= Work to be completed =
Please copy out each line of the entries in which "substrate" appears.

Stored entries
These calculated values have been blurred a little, so none is exact.

The E_m (3D) obtained with approximate r2SCAN meta-GGA for N migration by the interstitial mechanism in CaF2 (Fm-3m, fluorite-type, charge -1, unpaired electrons: 2) is 0.85 eV.
The predicted migration barrier along [0 0 1] for interstitial B diffusion in β-trisilicon tetranitride (q=+1), using approximate HSE06 hybrid DFT, is 1.22 eV.
This section concerns interstitial K diffusion in rock-salt magnesium monoxide (q=+1) (remark: The lowest form's or the saddle's largest moves, in the smaller cell and then in HSE06, add up to over 0.8 Å, so HSE06's value is less sure), whose E_m (3D) in approximate HSE06 hybrid DFT is about 1.17 eV.
Turning to In migration by the interstitial mechanism in Sc2O3 (Ia-3, bixbyite, charge +1), the approximate r2SCAN meta-GGA E_m (3D) amounts to about 1.31 eV.
For the E_m (3D) for Co migration by the interstitial mechanism in GaP (F-43m, zinc-blende, charge 0, unpaired electrons: 1) (remark: The search reached its limit of time before it had tried every likely hop, so a lower path is likelier than usual), the approximate r2SCAN meta-GGA value is about 0.63 eV.
Turning to interstitial Ni diffusion in orthorhombic disilicon dinitride oxide (q=0), the approximate r2SCAN meta-GGA migration barrier along [0 0 1] amounts to about 0.4 eV.
Within the approximate HSE06 hybrid DFT approximation, the E_m (3D) for interstitial Be diffusion in tetragonal strontium titanium trioxide (q=+2) takes the value about 1.5 eV.
Question: For interstitial Fe diffusion in rutile tin(IV) oxide (q=+2, unpaired electrons: 4) (remark: In r2SCAN, at the highest saddle, a mostly filled level lies 0.29 eV above the host's conduction edge, so with that method's gap the defect may not hold this charge there), what is the migration barrier along [0 0 1] in approximate HSE06 hybrid DFT? Answer: 0.22 eV.
Q: What is the approximate r2SCAN meta-GGA E_m (3D) for Cl migration by the vacancy mechanism in Sc2O3 (Ia-3, bixbyite, on O's site, paired with a vacancy of O, charge +3)? A: 2.30 eV.
According to approximate r2SCAN meta-GGA, the ΔE_m for migration in the (0 0 1) plane for interstitial B diffusion in wurtzite zinc monoxide (q=+3) equals 1.42 eV.
As for interstitial Mo diffusion in zircon-type ZrSiO4 (q=+2, unpaired electrons: 2), the migration barrier along [0 0 1] with approximate HSE06 hybrid DFT comes out at about 0.8 eV.
Approximate r2SCAN meta-GGA puts the E_m (3D) for interstitial Sb diffusion in rutile germanium(IV) oxide (q=+3) at 2.86 eV.
The approximate HSE06 hybrid DFT result for the migration barrier along [0 0 1] of F migration by the interstitial mechanism in Si2N2O (Cmc21, orthorhombic, charge -1) is 1.10 eV.
Machine-learning estimates, not calculations

[ML-predicted r2SCAN+rVV10] cubic LuIr2(111) deposited on trigonal CaI2(0001) (remark: this method failed a lab check: work of separation): work of interfacial separation = 0.49 J m-2
[ML-predicted r2SCAN+rVV10] hexagonal ZrTe(10-11) deposited on monoclinic AsS2(100) (remark: this method failed a lab check: work of separation): work of interfacial separation = 2.34 J m-2
[ML-predicted r2SCAN+rVV10] Sc(0001) on PtCoO2(11−20) (delafossite structure) (remark: this method has passed no lab check, and failed one on pairs that react): work of separation (WoS) = 5.06 J m-2
[ML-predicted r2SCAN+rVV10] tetragonal SrGa4(103) deposited on tetragonal RbN3(112) (remark: this method failed a lab check: work of separation): work of interfacial separation = 0.44 J m-2
[ML-predicted r2SCAN+rVV10] Pbam Ru5Si3(010) on P6222 CrSi2(10-10) (remark: this method failed a lab check: work of separation): work of interfacial separation = 4.94 J m-2
[ML-predicted r2SCAN+rVV10] Fd-3m TiW(110) [bcc (110)] on Pm-3m Sc3InN(110): work of interfacial separation = 2.63 J m-2
[ML-predicted r2SCAN+rVV10] orthorhombic IrGe(101) deposited on rhombohedral KNdTe2(10-11) (remark: this method failed a lab check: work of separation): work of interfacial separation = 1 J m-2
[ML-predicted r2SCAN+rVV10] R-3m PdCoO2(0001) on Pm-3m ScAl3(100): work of interfacial separation = 5.5 J m-2
[ML-predicted r2SCAN+rVV10] I41/amd WB(001) on Pm-3m Mg3NF3(100) (remark: this method failed a lab check: work of separation): work of interfacial separation = 1.13 J m-2
[ML-predicted r2SCAN+rVV10] cubic Cr3Si(111) deposited on cubic YbIn(111): work of interfacial separation = 2.94 J m-2
[ML-predicted r2SCAN+rVV10] orthorhombic ScGe(001) deposited on hexagonal Zr2InN(0001): work of interfacial separation = 2.82 J m-2
[ML-predicted r2SCAN+rVV10] P4/nmm Bi2OS2(001) on P4/nmm SrTiN2(001): work of interfacial separation = 0.87 J m-2
[ML-predicted r2SCAN+rVV10] monoclinic ZrTe3(001) deposited on cubic ScAl3(100): work of interfacial separation = 1.1 J m-2
[ML-predicted r2SCAN+rVV10] cubic Na3OCl(100) deposited on orthorhombic Ba5Sb4(201): work of interfacial separation = 0.99 J m-2
[ML-predicted r2SCAN+rVV10] P63/mmc Dy(0001) on P3121 IrGe4(10-11): work of interfacial separation = 3.08 J m-2
[ML-predicted r2SCAN+rVV10] hexagonal Mo2GaC(10-10) deposited on hexagonal Ti2AlN(10-10): work of interfacial separation = 4.15 J m-2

Estimated by a model fitted to DFT

BaS3(001) on top of AgYTe2(001) by ML-estimated r2SCAN+rVV10 -> work of separation 0.93 J/m²
Pnma TiSi(210) on P63/mmc BaAgSb(10-10) by ML-estimated r2SCAN+rVV10 (remark: this method failed a lab check: work of separation) -> work of separation 1.04 J/m²
Ir(111) on a TaN-terminated ε-Fe2N-type Ta2N(10−11) substrate by ML-estimated r2SCAN+rVV10 (remark: this method has passed no lab check, and failed one on pairs that react) -> work of separation 3.93 J/m²
YB2(10-11) on top of UO3(110) by ML-estimated r2SCAN+rVV10 (remark: this method failed a lab check: work of separation) -> work of separation 2.21 J/m²
WSi2(001) on top of Al(111) by ML-estimated r2SCAN+rVV10 -> work of separation 2.43 J/m²
Cu3Au(111) on a Sr-terminated cubic perovskite-type SrVO3(001) substrate by ML-estimated r2SCAN+rVV10 (remark: this method has passed no lab check, and failed one on pairs that react) -> work of separation 1.09 J/m²
Ag2F(10-10) on top of ZrGe(001) by ML-estimated r2SCAN+rVV10 -> work of separation 2.15 J/m²
Ni2In3(0001) on top of Cu2SnTe3(101) by ML-estimated r2SCAN+rVV10 -> work of separation 1.54 J/m²
Im-3m Ra(110) on P4/nmm LaOF(101) by ML-estimated r2SCAN+rVV10 (remark: this method failed a lab check: work of separation) -> work of separation 0.55 J/m²
TiAl(101) on top of LaSF(001) by ML-estimated r2SCAN+rVV10 (remark: this method failed a lab check: work of separation) -> work of separation 1.38 J/m²
LaH2(111) on top of NiSb2(010) by ML-estimated r2SCAN+rVV10 -> work of separation 1.52 J/m²
P-3m1 Mg3Sb2(0001) on Fd-3m Mg2GeO4(111) by ML-estimated r2SCAN+rVV10 -> work of separation 1.87 J/m²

Machine-learning estimates, not calculations

Task: estimate the estimated r²SCAN+rVV10 result for KHgF3(100) [Pm-3m] deposited on AgScO2(0001) [R-3m].
Answer: work of separation W_sep 1.22 J m⁻²

Q: What does estimated r²SCAN+rVV10 give for P-3m1 TiS2(0001) on P63/mmc WSe2(0001)?
A: The work of separation W_sep is 0.39 J m⁻².

Task: estimate the estimated r²SCAN+rVV10 result for Zr5Al3C(0001) [P6_3/mcm] deposited on Hf5Ge3(0001) [P6_3/mcm].
Answer: work of separation W_sep 4.32 J m⁻²

Task: estimate the estimated r²SCAN+rVV10 result for Ti5Al2C3(0001) [R-3m] deposited on TbMg(110) [Pm-3m].
Answer: work of separation W_sep 2.7 J m⁻²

= Response area =
Ir(111) on a TaN-terminated ε-Fe2N-type Ta2N(10−11) substrate by ML-estimated r2SCAN+rVV10 (remark: this method has passed no lab check, and failed one on pairs that react) -> work of separation 3.93 J/m²
Cu3Au(111) on a Sr-terminated cubic perovskite-type SrVO3(001) substrate by ML-estimated r2SCAN+rVV10 (remark: this method has passed no lab check, and failed one on pairs that react) -> work of separation 1.09 J/m²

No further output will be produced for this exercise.